### [What this task involves]
Begin at the line containing "Within GFN1-xTB (tight" in the entries below and end at the line containing "Cd2SSe (space group"; transcribe that range exactly and nothing outside it.

### [Listed records]
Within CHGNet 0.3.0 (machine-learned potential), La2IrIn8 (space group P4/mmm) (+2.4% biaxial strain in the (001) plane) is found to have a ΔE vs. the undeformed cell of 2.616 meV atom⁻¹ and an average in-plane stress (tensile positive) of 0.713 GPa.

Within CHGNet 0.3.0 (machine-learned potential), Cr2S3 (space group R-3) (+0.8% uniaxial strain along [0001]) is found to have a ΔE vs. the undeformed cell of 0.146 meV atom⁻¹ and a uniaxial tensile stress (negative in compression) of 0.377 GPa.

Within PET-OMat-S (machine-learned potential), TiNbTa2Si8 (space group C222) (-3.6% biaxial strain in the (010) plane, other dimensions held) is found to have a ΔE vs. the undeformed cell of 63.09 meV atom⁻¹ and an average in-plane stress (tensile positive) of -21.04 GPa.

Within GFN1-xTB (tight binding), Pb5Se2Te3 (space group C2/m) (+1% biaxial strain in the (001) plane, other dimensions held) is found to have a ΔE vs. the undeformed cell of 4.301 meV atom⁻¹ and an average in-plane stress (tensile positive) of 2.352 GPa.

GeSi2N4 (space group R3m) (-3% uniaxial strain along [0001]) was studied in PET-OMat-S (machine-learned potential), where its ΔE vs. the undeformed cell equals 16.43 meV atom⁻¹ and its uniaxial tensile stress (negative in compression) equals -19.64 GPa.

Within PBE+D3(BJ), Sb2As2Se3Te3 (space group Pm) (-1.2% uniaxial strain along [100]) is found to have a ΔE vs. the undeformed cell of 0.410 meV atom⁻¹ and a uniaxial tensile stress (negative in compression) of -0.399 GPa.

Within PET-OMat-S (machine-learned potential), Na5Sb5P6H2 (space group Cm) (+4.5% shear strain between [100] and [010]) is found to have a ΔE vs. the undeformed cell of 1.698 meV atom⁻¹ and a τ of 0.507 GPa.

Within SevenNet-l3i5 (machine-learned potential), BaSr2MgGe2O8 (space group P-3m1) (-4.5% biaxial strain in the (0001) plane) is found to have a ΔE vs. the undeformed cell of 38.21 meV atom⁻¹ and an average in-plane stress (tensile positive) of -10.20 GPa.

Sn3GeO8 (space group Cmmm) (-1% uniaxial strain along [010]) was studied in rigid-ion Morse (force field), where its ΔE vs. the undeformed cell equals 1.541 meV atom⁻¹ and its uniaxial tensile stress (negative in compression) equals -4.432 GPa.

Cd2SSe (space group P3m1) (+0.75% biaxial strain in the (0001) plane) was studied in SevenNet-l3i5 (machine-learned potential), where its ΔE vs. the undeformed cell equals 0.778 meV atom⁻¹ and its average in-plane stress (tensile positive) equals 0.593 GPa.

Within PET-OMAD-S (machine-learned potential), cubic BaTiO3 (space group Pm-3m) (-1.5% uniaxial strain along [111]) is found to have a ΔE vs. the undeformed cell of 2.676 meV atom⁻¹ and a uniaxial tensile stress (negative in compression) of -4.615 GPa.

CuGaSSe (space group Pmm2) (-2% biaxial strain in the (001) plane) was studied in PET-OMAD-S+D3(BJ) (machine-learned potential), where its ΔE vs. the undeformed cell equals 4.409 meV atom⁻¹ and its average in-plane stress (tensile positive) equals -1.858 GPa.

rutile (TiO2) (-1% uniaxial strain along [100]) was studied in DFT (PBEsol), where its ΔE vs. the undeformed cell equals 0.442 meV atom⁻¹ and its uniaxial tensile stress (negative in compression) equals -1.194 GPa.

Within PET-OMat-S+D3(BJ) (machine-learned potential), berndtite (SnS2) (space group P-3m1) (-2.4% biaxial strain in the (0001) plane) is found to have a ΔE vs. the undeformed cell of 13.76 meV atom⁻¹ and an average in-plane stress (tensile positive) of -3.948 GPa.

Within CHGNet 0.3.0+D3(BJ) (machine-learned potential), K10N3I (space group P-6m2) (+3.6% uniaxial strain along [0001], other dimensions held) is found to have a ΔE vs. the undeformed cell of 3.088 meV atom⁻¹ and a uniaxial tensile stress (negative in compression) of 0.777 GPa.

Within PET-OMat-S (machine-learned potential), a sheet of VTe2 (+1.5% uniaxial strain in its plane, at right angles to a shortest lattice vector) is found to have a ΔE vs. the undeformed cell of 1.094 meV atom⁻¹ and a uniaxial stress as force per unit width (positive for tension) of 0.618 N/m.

### [The completed task]
Within GFN1-xTB (tight binding), Pb5Se2Te3 (space group C2/m) (+1% biaxial strain in the (001) plane, other dimensions held) is found to have a ΔE vs. the undeformed cell of 4.301 meV atom⁻¹ and an average in-plane stress (tensile positive) of 2.352 GPa.

GeSi2N4 (space group R3m) (-3% uniaxial strain along [0001]) was studied in PET-OMat-S (machine-learned potential), where its ΔE vs. the undeformed cell equals 16.43 meV atom⁻¹ and its uniaxial tensile stress (negative in compression) equals -19.64 GPa.

Within PBE+D3(BJ), Sb2As2Se3Te3 (space group Pm) (-1.2% uniaxial strain along [100]) is found to have a ΔE vs. the undeformed cell of 0.410 meV atom⁻¹ and a uniaxial tensile stress (negative in compression) of -0.399 GPa.

Within PET-OMat-S (machine-learned potential), Na5Sb5P6H2 (space group Cm) (+4.5% shear strain between [100] and [010]) is found to have a ΔE vs. the undeformed cell of 1.698 meV atom⁻¹ and a τ of 0.507 GPa.

Within SevenNet-l3i5 (machine-learned potential), BaSr2MgGe2O8 (space group P-3m1) (-4.5% biaxial strain in the (0001) plane) is found to have a ΔE vs. the undeformed cell of 38.21 meV atom⁻¹ and an average in-plane stress (tensile positive) of -10.20 GPa.

Sn3GeO8 (space group Cmmm) (-1% uniaxial strain along [010]) was studied in rigid-ion Morse (force field), where its ΔE vs. the undeformed cell equals 1.541 meV atom⁻¹ and its uniaxial tensile stress (negative in compression) equals -4.432 GPa.

Cd2SSe (space group P3m1) (+0.75% biaxial strain in the (0001) plane) was studied in SevenNet-l3i5 (machine-learned potential), where its ΔE vs. the undeformed cell equals 0.778 meV atom⁻¹ and its average in-plane stress (tensile positive) equals 0.593 GPa.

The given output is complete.